▶ **Work item**: Determine how many lines of the material below include "hexagonal", and reply with that number alone.

++++ Given information

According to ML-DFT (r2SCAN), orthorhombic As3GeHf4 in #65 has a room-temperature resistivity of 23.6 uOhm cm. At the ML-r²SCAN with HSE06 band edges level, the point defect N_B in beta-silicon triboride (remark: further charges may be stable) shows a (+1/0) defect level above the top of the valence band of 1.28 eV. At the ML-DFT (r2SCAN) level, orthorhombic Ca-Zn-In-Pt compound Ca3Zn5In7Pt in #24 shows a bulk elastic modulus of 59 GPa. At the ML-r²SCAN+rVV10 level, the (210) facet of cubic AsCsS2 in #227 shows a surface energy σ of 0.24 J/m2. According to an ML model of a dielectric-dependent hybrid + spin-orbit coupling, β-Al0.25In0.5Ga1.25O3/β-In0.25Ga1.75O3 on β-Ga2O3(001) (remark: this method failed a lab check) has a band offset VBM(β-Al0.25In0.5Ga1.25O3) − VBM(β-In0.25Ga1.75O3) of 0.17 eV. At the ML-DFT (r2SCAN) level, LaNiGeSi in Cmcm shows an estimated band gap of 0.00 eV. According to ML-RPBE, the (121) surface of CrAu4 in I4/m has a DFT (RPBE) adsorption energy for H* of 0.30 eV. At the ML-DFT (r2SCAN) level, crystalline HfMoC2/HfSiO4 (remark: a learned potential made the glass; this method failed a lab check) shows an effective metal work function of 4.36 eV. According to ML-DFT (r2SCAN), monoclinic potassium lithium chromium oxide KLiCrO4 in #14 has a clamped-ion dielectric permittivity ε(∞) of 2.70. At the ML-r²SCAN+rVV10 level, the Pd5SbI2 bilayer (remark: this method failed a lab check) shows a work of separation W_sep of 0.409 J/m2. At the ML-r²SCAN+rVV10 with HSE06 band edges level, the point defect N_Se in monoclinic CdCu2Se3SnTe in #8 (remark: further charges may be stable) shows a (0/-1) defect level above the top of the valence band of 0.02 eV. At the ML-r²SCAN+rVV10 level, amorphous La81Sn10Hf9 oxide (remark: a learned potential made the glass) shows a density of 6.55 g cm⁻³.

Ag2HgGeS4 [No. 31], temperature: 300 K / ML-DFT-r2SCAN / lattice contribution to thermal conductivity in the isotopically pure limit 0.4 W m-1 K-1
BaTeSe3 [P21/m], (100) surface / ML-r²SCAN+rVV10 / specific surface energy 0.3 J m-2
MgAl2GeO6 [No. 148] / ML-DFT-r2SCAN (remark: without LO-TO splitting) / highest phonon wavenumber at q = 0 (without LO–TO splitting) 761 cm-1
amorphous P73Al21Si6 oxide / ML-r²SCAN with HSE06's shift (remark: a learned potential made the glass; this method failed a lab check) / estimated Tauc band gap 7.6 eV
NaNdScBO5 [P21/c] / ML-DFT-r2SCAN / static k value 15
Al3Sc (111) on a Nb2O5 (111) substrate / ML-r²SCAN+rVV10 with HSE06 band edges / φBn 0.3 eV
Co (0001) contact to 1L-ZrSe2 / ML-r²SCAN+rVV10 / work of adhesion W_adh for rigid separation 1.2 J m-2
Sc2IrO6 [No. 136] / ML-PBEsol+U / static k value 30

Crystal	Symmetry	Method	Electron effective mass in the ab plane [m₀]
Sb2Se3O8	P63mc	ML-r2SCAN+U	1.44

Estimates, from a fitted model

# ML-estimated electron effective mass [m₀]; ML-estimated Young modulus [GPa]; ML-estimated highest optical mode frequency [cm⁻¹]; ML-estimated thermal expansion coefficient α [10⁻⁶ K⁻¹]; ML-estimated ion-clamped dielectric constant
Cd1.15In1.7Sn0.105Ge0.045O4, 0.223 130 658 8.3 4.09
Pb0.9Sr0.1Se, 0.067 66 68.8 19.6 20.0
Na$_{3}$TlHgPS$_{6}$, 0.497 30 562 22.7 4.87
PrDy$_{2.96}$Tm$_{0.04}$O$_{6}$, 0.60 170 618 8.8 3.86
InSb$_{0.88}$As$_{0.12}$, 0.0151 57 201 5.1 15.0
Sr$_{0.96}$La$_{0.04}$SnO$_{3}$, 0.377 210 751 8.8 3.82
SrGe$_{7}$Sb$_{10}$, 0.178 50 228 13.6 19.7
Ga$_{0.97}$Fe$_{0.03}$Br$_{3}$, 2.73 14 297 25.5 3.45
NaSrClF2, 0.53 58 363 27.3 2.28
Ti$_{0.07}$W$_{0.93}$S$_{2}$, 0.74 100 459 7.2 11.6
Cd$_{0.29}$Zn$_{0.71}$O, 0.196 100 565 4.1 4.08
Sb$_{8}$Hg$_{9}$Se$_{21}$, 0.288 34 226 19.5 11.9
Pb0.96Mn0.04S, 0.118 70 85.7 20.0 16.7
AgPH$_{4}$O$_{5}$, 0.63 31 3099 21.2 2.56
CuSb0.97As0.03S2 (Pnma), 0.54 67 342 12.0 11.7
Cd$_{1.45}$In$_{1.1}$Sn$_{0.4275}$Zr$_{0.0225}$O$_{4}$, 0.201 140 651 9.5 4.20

++++++++
++++ Given information

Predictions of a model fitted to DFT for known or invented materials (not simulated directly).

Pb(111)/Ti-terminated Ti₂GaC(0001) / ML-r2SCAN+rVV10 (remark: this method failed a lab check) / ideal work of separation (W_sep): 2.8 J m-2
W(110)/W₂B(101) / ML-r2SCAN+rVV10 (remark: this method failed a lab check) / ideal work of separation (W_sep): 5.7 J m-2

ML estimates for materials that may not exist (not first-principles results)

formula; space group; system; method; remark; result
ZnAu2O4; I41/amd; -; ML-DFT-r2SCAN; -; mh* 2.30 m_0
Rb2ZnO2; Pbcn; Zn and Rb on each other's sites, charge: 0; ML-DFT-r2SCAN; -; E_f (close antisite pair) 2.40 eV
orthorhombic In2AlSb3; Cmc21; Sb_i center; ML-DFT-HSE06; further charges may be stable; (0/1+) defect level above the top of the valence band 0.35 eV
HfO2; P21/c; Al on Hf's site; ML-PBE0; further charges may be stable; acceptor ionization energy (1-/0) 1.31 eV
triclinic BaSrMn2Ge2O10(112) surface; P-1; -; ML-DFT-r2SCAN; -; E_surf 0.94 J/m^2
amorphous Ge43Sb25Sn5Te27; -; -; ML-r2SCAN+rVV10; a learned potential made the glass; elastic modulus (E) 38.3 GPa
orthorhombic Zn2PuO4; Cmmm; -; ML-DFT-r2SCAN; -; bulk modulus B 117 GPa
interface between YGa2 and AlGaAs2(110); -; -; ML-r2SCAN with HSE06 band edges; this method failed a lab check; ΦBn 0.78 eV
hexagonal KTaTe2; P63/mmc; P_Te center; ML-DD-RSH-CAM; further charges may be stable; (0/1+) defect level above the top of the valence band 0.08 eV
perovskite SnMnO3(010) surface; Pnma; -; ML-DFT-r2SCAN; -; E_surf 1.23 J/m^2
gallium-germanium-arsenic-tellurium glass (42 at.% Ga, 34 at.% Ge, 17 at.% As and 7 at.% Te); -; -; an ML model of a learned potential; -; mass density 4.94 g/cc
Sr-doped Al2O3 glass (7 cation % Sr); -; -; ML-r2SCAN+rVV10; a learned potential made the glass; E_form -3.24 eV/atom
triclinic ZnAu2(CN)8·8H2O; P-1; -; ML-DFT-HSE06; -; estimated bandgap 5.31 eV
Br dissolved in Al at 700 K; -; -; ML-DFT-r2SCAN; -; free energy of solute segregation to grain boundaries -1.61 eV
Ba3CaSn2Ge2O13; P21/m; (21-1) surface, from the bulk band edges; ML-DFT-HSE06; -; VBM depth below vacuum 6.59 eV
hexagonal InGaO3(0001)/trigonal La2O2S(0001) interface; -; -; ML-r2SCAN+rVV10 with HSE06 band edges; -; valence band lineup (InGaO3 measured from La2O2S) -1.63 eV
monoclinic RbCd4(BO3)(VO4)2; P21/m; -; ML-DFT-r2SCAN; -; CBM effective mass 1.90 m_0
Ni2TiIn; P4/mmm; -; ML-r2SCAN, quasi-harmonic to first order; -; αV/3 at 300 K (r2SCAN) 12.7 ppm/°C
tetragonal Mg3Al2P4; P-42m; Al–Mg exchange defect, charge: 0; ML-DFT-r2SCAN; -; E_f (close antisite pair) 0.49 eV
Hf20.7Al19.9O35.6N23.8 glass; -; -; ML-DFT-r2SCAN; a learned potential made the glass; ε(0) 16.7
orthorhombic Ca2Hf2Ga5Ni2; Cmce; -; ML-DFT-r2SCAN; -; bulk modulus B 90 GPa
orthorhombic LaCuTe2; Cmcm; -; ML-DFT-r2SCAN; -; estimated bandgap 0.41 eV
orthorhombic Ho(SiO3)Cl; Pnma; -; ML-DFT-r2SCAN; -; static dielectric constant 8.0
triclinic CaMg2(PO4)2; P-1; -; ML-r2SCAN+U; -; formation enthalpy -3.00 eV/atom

++++++++

▶ **Your response**: 2